TASK DETAILS
Among the entries that follow, the required portion opens with the line containing "As 26.609 -0.429 12.026" and closes with the line containing "As 12.735 -0.435 12.215". Give that portion again exactly, and nothing else.

INFORMATION GIVEN
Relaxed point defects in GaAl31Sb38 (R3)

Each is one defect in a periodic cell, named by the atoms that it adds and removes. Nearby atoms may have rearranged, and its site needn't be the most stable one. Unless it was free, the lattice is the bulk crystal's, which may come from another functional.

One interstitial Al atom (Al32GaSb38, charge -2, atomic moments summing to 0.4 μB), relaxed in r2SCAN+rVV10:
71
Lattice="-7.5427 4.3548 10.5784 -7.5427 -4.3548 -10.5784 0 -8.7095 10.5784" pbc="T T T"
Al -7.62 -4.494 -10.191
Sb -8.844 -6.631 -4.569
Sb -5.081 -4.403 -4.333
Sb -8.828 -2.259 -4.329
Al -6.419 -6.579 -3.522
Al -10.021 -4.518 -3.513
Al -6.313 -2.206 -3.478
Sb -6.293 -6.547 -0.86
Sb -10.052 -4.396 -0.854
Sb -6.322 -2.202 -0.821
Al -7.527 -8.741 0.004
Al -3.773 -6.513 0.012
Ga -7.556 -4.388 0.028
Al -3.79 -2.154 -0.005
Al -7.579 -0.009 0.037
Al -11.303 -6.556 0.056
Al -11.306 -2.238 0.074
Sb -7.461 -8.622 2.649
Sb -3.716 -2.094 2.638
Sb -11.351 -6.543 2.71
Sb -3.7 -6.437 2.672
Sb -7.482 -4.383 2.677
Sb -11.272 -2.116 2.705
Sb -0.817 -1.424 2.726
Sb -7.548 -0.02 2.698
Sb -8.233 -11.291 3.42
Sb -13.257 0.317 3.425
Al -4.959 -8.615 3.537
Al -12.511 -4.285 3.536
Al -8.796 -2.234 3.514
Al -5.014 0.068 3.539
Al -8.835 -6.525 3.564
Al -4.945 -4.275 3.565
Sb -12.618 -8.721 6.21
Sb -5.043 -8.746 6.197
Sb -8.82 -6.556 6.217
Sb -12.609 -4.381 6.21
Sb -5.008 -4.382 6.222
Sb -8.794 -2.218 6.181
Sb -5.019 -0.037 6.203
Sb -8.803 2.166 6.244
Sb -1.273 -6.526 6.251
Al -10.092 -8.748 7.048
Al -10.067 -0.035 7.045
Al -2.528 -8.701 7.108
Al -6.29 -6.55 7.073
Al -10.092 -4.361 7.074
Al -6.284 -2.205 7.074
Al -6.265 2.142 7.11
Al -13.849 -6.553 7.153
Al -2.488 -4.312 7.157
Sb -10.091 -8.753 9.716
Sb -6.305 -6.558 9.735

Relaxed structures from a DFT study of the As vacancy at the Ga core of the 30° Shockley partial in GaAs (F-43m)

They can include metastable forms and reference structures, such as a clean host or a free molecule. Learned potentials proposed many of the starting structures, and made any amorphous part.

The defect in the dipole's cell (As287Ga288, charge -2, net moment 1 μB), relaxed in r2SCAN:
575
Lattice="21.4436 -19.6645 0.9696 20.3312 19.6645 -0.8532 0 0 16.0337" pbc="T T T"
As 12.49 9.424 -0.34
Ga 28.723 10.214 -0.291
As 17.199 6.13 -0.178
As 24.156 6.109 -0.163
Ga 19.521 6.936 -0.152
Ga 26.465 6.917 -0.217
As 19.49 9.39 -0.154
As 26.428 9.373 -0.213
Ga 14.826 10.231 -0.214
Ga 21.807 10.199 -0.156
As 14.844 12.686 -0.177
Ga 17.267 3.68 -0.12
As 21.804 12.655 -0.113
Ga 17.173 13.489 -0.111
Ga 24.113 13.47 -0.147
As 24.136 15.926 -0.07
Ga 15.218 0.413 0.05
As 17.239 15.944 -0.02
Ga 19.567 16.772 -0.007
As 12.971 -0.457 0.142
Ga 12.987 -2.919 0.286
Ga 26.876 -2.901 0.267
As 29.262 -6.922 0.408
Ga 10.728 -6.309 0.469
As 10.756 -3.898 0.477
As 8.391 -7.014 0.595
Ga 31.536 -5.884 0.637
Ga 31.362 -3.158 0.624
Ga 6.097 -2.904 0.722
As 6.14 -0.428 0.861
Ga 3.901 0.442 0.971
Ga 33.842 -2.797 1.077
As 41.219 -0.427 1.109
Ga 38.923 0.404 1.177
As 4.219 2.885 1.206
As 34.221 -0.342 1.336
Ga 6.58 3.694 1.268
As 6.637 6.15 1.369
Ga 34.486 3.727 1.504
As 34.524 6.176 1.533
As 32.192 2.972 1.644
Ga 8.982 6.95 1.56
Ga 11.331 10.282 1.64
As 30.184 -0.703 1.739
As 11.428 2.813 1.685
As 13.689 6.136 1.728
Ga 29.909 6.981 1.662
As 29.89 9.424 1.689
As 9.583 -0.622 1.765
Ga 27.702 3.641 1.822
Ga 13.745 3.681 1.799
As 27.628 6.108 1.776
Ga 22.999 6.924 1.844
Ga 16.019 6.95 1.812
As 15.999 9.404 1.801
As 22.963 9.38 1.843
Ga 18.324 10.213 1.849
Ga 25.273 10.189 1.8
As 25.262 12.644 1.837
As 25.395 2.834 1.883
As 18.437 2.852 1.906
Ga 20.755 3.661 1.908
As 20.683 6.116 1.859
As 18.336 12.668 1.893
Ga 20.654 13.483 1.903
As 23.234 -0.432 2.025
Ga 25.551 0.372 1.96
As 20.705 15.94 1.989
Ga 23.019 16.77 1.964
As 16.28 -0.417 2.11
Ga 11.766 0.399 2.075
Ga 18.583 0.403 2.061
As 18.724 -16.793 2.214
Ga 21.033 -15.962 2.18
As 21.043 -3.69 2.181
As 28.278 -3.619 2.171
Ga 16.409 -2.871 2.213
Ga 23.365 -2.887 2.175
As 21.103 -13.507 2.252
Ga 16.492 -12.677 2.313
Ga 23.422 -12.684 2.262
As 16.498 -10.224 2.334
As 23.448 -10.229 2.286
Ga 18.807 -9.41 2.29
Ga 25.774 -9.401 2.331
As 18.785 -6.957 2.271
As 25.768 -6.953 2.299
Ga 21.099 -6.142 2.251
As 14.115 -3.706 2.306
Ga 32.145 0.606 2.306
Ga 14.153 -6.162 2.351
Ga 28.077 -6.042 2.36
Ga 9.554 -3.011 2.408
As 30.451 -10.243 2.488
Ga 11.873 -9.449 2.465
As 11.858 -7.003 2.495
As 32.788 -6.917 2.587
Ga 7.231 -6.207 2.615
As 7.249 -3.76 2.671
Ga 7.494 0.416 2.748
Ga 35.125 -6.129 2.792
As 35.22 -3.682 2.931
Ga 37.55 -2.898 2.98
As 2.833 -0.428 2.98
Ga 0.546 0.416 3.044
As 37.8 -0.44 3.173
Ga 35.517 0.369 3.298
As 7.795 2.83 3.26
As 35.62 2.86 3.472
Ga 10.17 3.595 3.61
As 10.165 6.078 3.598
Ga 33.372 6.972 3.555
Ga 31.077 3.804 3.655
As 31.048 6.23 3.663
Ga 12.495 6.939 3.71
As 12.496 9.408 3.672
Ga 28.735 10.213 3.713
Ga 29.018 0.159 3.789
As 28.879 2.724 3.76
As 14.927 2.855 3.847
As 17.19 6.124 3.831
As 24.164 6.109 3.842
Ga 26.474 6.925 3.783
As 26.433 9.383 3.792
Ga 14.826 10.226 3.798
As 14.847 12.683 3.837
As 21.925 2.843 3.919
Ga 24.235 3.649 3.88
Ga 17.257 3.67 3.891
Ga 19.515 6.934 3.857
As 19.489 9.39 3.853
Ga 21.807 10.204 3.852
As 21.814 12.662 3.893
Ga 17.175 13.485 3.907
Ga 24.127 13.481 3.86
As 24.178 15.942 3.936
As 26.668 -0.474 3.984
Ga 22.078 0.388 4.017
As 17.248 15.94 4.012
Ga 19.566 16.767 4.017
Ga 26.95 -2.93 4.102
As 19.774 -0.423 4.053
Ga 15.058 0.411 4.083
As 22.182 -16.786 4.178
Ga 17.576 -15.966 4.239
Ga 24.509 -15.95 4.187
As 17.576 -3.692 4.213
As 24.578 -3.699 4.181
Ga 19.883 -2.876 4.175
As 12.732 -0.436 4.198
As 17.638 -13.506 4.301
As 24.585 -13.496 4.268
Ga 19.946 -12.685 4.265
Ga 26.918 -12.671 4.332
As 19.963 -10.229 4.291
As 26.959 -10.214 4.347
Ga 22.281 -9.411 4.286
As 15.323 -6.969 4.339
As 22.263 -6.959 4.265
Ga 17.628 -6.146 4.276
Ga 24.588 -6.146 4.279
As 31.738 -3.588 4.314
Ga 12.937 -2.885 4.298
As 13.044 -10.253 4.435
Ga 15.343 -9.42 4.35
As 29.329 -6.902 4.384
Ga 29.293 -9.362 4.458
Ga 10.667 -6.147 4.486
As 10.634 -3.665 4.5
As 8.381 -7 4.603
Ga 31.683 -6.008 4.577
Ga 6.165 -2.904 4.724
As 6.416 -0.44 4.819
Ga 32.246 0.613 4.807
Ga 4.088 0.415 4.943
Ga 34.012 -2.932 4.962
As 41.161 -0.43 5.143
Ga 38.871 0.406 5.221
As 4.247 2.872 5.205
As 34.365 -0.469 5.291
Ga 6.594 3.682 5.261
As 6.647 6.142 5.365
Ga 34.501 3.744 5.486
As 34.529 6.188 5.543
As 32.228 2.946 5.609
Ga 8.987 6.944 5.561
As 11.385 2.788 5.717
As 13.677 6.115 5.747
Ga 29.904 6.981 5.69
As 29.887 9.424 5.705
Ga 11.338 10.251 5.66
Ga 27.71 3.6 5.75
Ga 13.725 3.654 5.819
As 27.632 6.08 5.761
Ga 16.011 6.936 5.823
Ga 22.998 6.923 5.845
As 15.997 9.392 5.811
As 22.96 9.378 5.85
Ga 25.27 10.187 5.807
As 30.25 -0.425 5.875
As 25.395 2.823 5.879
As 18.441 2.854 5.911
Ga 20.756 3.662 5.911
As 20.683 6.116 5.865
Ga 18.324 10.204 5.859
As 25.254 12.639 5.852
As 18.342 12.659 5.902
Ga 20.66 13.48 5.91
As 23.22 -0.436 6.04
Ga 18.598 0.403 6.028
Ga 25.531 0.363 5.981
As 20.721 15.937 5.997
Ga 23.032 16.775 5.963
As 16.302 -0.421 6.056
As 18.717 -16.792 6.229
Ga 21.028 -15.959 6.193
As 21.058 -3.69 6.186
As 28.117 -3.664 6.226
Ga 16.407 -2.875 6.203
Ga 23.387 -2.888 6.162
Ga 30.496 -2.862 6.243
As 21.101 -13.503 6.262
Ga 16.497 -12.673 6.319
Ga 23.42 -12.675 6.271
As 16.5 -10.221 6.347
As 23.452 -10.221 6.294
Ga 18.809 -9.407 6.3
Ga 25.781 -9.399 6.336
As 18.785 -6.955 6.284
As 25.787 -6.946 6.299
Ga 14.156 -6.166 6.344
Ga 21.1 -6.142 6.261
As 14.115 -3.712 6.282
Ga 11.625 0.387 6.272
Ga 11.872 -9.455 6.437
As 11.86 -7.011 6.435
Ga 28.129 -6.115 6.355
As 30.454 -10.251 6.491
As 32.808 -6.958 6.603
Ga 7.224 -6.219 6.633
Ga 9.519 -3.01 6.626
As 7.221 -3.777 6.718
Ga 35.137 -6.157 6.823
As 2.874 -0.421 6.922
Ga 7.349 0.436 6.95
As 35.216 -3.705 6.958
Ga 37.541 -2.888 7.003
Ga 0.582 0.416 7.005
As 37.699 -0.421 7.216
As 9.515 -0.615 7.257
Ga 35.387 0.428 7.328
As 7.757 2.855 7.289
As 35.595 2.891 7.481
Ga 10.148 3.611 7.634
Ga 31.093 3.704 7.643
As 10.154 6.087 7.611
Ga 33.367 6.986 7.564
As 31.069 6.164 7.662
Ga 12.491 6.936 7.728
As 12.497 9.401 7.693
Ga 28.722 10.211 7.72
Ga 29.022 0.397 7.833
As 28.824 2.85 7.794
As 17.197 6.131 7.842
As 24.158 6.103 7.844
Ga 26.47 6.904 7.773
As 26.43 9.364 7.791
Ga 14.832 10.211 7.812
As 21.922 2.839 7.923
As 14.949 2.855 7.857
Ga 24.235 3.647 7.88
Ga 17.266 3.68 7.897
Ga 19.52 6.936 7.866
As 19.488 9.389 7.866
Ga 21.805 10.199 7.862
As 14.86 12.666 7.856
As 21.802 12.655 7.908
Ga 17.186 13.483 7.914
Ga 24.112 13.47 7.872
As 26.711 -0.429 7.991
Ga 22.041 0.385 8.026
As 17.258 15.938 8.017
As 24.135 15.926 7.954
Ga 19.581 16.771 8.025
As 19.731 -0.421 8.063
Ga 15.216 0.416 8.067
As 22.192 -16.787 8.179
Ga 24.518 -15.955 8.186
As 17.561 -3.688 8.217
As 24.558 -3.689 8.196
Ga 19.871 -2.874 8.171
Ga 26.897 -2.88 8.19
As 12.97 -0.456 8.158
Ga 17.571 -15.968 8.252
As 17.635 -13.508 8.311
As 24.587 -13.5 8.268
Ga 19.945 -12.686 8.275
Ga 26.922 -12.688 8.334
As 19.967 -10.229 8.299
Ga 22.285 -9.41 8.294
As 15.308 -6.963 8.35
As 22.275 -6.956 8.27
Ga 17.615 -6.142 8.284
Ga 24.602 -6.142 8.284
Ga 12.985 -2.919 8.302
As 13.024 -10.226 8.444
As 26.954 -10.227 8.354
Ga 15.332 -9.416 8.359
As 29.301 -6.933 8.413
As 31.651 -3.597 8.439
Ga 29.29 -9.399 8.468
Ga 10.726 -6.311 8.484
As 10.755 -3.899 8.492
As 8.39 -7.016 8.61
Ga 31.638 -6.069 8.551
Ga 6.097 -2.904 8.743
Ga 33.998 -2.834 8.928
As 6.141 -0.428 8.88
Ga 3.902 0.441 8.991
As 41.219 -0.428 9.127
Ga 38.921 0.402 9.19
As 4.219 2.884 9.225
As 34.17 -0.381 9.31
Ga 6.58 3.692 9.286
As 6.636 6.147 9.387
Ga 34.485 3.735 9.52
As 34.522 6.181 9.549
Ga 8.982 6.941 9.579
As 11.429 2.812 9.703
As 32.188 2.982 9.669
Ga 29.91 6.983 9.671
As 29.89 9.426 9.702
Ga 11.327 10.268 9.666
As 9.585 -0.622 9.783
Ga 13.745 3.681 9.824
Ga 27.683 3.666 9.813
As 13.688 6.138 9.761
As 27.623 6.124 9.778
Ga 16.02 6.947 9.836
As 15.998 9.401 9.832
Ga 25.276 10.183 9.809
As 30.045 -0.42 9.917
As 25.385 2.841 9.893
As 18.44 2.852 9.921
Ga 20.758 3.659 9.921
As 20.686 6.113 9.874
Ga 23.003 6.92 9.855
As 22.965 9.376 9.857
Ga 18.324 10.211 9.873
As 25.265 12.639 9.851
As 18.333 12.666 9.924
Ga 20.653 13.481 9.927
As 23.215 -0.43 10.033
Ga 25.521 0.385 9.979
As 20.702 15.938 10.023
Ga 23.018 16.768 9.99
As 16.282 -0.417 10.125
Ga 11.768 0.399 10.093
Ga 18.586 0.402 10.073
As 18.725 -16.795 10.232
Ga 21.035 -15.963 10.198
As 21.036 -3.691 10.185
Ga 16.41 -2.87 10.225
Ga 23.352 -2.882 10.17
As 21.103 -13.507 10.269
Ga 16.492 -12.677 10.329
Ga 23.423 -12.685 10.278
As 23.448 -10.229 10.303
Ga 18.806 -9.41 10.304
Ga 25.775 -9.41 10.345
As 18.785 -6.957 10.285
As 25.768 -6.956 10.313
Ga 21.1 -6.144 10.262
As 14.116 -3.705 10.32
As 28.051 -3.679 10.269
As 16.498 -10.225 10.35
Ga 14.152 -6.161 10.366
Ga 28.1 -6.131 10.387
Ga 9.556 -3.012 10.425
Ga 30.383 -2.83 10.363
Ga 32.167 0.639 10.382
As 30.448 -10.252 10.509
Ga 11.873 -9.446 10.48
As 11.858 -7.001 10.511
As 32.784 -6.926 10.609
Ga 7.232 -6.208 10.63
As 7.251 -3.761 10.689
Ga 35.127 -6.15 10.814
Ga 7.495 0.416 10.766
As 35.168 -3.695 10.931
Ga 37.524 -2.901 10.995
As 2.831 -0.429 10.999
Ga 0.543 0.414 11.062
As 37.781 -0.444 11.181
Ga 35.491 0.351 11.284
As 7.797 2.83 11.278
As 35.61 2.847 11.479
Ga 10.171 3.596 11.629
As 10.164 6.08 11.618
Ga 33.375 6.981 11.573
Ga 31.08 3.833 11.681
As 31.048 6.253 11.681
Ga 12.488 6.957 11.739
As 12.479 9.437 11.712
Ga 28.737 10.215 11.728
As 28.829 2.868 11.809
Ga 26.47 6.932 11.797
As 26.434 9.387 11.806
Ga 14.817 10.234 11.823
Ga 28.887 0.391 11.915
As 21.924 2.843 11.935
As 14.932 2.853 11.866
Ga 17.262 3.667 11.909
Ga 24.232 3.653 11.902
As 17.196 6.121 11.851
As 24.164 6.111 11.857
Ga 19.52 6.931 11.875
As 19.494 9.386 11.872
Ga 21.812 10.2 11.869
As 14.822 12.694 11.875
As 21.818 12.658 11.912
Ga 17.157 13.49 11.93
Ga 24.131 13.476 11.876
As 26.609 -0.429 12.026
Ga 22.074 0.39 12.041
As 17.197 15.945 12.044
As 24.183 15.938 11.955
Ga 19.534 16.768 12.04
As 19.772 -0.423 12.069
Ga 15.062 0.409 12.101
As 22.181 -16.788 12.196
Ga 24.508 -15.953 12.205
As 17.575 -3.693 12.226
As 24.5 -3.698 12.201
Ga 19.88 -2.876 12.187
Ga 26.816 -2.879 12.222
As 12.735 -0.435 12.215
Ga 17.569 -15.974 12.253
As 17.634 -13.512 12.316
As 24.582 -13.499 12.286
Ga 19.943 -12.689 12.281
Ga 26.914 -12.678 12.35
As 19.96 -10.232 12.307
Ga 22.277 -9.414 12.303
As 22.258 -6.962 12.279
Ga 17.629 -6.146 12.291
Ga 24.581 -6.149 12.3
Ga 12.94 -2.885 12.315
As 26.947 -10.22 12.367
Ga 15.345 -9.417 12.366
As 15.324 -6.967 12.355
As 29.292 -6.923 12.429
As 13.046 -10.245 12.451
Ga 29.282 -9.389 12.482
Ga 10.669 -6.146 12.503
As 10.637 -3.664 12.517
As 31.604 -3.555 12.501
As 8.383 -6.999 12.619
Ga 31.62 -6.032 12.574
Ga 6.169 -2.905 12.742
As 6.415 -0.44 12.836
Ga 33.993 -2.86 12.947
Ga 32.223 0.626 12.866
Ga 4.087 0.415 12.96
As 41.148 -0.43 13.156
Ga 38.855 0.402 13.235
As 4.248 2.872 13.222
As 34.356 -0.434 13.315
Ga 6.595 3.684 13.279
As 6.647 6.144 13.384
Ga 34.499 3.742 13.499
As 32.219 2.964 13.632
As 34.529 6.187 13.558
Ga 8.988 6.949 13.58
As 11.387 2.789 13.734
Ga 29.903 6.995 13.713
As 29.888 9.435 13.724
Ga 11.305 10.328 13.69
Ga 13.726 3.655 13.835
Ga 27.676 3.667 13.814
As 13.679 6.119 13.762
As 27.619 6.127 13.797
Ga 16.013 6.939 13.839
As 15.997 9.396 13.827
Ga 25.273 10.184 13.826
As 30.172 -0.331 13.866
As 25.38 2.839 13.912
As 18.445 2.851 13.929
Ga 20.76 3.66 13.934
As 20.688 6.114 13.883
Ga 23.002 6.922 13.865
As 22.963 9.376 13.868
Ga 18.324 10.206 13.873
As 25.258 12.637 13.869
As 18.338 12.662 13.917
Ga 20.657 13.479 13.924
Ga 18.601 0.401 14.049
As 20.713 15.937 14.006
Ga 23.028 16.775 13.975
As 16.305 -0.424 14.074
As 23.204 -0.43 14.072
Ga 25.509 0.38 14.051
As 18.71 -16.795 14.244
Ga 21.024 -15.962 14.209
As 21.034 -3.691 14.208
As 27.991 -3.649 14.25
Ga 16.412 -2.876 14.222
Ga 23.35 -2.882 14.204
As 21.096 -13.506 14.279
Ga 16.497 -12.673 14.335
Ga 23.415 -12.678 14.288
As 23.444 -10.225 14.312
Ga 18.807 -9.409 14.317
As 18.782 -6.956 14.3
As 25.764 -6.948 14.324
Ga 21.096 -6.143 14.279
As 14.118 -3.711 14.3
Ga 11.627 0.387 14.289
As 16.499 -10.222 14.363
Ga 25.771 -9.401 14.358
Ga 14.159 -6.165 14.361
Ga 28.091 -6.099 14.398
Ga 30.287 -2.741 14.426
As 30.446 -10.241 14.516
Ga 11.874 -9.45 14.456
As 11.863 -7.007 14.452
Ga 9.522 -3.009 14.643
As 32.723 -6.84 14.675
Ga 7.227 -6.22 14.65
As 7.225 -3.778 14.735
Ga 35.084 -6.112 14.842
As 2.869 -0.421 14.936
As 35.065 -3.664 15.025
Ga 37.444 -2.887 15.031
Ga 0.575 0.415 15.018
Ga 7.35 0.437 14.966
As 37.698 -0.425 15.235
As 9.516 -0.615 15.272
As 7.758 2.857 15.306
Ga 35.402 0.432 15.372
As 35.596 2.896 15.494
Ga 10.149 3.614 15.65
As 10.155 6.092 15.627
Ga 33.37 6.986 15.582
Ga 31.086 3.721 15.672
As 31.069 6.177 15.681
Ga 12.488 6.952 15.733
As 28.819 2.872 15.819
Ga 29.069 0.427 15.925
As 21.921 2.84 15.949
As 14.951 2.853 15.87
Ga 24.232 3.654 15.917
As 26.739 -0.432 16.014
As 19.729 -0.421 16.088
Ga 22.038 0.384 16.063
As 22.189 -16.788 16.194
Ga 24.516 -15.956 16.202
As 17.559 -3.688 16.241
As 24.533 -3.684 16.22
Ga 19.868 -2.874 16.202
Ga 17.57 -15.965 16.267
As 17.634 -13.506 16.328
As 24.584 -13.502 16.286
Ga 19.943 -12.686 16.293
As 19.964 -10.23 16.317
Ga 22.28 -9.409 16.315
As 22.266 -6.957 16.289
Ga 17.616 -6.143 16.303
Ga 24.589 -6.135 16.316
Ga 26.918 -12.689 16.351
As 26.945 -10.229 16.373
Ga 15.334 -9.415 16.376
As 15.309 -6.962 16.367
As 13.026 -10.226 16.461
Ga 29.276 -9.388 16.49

RESPONSE AREA
As 26.609 -0.429 12.026
Ga 22.074 0.39 12.041
As 17.197 15.945 12.044
As 24.183 15.938 11.955
Ga 19.534 16.768 12.04
As 19.772 -0.423 12.069
Ga 15.062 0.409 12.101
As 22.181 -16.788 12.196
Ga 24.508 -15.953 12.205
As 17.575 -3.693 12.226
As 24.5 -3.698 12.201
Ga 19.88 -2.876 12.187
Ga 26.816 -2.879 12.222
As 12.735 -0.435 12.215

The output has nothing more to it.